» WHAT IS BEING ASKED
Across all the records, filter for lines with the word "polarization" and copy them.

---------- INPUT FOR THIS TASK

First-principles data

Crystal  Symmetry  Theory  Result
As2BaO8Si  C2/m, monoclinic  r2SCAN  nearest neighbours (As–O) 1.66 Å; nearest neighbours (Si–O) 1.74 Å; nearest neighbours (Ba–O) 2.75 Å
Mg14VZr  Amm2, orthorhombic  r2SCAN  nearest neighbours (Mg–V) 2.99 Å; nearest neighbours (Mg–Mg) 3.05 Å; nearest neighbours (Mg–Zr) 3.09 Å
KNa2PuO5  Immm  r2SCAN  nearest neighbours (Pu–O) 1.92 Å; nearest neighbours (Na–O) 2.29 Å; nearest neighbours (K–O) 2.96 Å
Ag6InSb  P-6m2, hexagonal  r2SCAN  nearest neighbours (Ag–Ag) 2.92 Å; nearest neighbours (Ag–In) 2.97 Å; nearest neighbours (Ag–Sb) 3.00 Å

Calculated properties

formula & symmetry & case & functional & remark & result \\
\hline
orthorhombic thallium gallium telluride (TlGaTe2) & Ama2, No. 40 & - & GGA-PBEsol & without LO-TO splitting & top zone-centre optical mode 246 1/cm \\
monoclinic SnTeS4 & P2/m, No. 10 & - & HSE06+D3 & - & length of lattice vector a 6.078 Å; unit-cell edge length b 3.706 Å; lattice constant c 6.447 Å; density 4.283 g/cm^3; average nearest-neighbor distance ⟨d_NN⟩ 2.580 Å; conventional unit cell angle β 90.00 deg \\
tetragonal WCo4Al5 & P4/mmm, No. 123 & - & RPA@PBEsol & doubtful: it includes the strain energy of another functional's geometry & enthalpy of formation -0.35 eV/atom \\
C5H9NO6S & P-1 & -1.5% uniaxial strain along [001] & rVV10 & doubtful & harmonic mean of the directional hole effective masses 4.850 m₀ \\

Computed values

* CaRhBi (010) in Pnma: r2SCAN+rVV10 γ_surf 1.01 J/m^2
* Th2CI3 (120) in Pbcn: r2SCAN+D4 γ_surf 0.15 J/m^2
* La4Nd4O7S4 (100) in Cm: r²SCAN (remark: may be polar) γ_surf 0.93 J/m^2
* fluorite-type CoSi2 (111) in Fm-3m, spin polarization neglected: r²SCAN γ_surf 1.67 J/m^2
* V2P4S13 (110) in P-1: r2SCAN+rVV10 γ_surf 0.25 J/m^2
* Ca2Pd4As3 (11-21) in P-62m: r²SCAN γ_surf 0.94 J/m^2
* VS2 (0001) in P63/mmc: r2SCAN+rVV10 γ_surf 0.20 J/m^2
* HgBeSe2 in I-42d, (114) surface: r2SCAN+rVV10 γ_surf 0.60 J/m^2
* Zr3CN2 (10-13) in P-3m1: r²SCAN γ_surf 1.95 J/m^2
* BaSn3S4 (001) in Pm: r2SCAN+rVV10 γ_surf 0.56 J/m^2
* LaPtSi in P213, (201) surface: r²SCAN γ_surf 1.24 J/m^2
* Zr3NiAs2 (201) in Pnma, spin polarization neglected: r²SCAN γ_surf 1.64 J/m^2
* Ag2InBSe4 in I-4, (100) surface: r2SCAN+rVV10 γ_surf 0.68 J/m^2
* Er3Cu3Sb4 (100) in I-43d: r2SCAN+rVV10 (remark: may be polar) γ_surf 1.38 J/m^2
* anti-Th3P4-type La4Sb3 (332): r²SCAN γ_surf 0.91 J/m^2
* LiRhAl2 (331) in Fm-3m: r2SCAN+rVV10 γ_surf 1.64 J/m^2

--------------------
---------- INPUT FOR THIS TASK

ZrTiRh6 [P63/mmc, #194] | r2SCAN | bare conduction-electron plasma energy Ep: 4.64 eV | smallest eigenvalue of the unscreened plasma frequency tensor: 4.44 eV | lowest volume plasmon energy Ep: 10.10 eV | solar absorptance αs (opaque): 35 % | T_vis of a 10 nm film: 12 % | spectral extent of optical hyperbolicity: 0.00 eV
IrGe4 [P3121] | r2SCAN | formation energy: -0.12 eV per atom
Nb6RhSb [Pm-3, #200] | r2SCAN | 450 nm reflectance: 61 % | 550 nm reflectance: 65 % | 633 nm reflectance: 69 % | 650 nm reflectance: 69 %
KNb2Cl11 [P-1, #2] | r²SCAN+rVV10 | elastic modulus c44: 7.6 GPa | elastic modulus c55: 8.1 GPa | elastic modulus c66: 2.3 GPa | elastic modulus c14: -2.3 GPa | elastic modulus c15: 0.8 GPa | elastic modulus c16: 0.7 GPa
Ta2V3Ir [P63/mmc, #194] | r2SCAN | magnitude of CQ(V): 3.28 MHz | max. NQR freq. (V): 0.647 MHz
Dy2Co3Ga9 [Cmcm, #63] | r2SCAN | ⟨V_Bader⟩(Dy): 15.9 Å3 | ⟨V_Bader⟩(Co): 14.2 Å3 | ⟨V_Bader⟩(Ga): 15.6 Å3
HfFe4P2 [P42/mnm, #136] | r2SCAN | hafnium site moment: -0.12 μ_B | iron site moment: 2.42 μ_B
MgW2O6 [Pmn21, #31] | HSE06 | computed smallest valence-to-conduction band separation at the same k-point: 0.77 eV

--------------------

» PROBLEM SOLUTION
* fluorite-type CoSi2 (111) in Fm-3m, spin polarization neglected: r²SCAN γ_surf 1.67 J/m^2
* Zr3NiAs2 (201) in Pnma, spin polarization neglected: r²SCAN γ_surf 1.64 J/m^2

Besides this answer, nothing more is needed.